Would you output the entries below only from the line containing "Calculations on Ni₂CuIn" through the line containing "Calculations on V₂Se", exactly as they stand and with both ends included?

START Records for the exercise

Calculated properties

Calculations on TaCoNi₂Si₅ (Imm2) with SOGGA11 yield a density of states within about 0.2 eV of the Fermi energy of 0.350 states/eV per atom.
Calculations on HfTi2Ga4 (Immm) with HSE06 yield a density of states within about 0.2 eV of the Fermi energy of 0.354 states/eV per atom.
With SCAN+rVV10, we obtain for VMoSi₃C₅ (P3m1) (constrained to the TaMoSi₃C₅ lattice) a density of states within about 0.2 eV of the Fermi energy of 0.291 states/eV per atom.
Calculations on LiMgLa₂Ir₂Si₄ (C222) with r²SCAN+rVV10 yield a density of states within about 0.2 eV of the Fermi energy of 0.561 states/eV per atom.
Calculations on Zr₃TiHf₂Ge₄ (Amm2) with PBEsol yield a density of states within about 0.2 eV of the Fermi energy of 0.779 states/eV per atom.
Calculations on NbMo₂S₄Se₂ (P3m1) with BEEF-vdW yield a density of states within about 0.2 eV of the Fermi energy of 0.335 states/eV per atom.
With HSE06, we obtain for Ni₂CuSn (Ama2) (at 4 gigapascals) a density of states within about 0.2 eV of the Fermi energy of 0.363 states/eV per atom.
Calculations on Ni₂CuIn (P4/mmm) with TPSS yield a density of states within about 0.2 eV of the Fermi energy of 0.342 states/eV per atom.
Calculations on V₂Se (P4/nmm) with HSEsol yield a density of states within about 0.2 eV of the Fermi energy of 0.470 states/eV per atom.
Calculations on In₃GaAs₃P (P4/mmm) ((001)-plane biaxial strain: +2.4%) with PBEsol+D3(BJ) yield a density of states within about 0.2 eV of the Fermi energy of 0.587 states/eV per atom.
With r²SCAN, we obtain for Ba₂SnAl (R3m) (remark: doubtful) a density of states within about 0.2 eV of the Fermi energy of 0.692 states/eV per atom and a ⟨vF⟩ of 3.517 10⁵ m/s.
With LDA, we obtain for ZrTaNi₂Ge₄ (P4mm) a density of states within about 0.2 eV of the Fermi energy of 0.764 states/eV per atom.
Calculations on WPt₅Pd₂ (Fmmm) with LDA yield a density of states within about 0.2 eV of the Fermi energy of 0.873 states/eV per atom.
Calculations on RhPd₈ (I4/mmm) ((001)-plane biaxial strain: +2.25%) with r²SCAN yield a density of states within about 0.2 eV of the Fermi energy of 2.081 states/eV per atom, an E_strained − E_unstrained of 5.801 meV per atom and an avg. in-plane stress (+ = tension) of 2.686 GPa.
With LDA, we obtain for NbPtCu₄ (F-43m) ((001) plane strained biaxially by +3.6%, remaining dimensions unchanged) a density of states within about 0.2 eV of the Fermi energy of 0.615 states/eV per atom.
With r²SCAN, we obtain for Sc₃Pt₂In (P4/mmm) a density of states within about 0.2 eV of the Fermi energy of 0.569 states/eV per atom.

END Records for the exercise

Exercise solution:
Calculations on Ni₂CuIn (P4/mmm) with TPSS yield a density of states within about 0.2 eV of the Fermi energy of 0.342 states/eV per atom.
Calculations on V₂Se (P4/nmm) with HSEsol yield a density of states within about 0.2 eV of the Fermi energy of 0.470 states/eV per atom.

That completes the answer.